Wherever the string "includes" turns up in the data, copy the whole line.

**Given data:**
▼

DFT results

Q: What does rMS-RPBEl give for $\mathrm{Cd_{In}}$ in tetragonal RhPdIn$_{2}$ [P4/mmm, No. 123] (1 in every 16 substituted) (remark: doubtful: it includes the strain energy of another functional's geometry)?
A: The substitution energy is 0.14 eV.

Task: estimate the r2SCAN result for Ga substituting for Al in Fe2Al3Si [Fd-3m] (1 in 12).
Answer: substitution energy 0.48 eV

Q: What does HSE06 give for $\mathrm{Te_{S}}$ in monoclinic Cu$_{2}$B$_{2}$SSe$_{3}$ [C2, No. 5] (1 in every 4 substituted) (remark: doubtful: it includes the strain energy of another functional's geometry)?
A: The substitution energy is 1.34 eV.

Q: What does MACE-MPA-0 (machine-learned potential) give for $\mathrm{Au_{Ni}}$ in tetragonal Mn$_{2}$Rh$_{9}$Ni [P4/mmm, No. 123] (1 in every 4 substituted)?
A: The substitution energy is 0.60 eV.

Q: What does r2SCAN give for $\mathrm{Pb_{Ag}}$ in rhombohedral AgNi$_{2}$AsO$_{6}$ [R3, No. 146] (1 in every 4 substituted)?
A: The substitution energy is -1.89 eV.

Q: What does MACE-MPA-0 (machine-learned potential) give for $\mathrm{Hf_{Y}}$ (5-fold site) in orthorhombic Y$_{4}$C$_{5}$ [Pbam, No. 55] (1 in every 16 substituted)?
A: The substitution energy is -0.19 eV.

▲

**Output:**
Q: What does rMS-RPBEl give for $\mathrm{Cd_{In}}$ in tetragonal RhPdIn$_{2}$ [P4/mmm, No. 123] (1 in every 16 substituted) (remark: doubtful: it includes the strain energy of another functional's geometry)?
Q: What does HSE06 give for $\mathrm{Te_{S}}$ in monoclinic Cu$_{2}$B$_{2}$SSe$_{3}$ [C2, No. 5] (1 in every 4 substituted) (remark: doubtful: it includes the strain energy of another functional's geometry)?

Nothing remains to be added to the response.